● THE PROBLEM
Each entry below should be retyped exactly, with nothing omitted.

═════ RECORD EXTRACTS ═════

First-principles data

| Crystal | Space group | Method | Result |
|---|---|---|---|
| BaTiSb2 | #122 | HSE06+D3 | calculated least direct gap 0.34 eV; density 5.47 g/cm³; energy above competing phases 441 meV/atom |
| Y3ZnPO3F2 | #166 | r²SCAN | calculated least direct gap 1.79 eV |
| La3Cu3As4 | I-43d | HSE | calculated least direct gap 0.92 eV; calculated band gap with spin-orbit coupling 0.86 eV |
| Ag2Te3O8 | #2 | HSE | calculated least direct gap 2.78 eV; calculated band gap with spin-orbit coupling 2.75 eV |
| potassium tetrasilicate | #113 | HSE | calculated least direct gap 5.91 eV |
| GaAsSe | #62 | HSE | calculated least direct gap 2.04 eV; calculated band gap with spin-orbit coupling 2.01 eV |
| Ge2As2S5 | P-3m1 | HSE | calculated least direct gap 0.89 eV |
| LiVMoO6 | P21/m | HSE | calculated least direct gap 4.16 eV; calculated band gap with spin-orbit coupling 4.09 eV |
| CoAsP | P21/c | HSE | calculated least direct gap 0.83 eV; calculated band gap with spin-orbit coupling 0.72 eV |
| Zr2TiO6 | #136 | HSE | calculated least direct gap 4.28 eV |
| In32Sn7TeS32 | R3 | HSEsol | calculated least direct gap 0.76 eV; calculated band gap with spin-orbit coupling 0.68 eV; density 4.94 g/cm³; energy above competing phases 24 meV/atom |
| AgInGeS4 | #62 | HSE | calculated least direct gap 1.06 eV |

═════

● ANSWER BOX
First-principles data

| Crystal | Space group | Method | Result |
|---|---|---|---|
| BaTiSb2 | #122 | HSE06+D3 | calculated least direct gap 0.34 eV; density 5.47 g/cm³; energy above competing phases 441 meV/atom |
| Y3ZnPO3F2 | #166 | r²SCAN | calculated least direct gap 1.79 eV |
| La3Cu3As4 | I-43d | HSE | calculated least direct gap 0.92 eV; calculated band gap with spin-orbit coupling 0.86 eV |
| Ag2Te3O8 | #2 | HSE | calculated least direct gap 2.78 eV; calculated band gap with spin-orbit coupling 2.75 eV |
| potassium tetrasilicate | #113 | HSE | calculated least direct gap 5.91 eV |
| GaAsSe | #62 | HSE | calculated least direct gap 2.04 eV; calculated band gap with spin-orbit coupling 2.01 eV |
| Ge2As2S5 | P-3m1 | HSE | calculated least direct gap 0.89 eV |
| LiVMoO6 | P21/m | HSE | calculated least direct gap 4.16 eV; calculated band gap with spin-orbit coupling 4.09 eV |
| CoAsP | P21/c | HSE | calculated least direct gap 0.83 eV; calculated band gap with spin-orbit coupling 0.72 eV |
| Zr2TiO6 | #136 | HSE | calculated least direct gap 4.28 eV |
| In32Sn7TeS32 | R3 | HSEsol | calculated least direct gap 0.76 eV; calculated band gap with spin-orbit coupling 0.68 eV; density 4.94 g/cm³; energy above competing phases 24 meV/atom |
| AgInGeS4 | #62 | HSE | calculated least direct gap 1.06 eV |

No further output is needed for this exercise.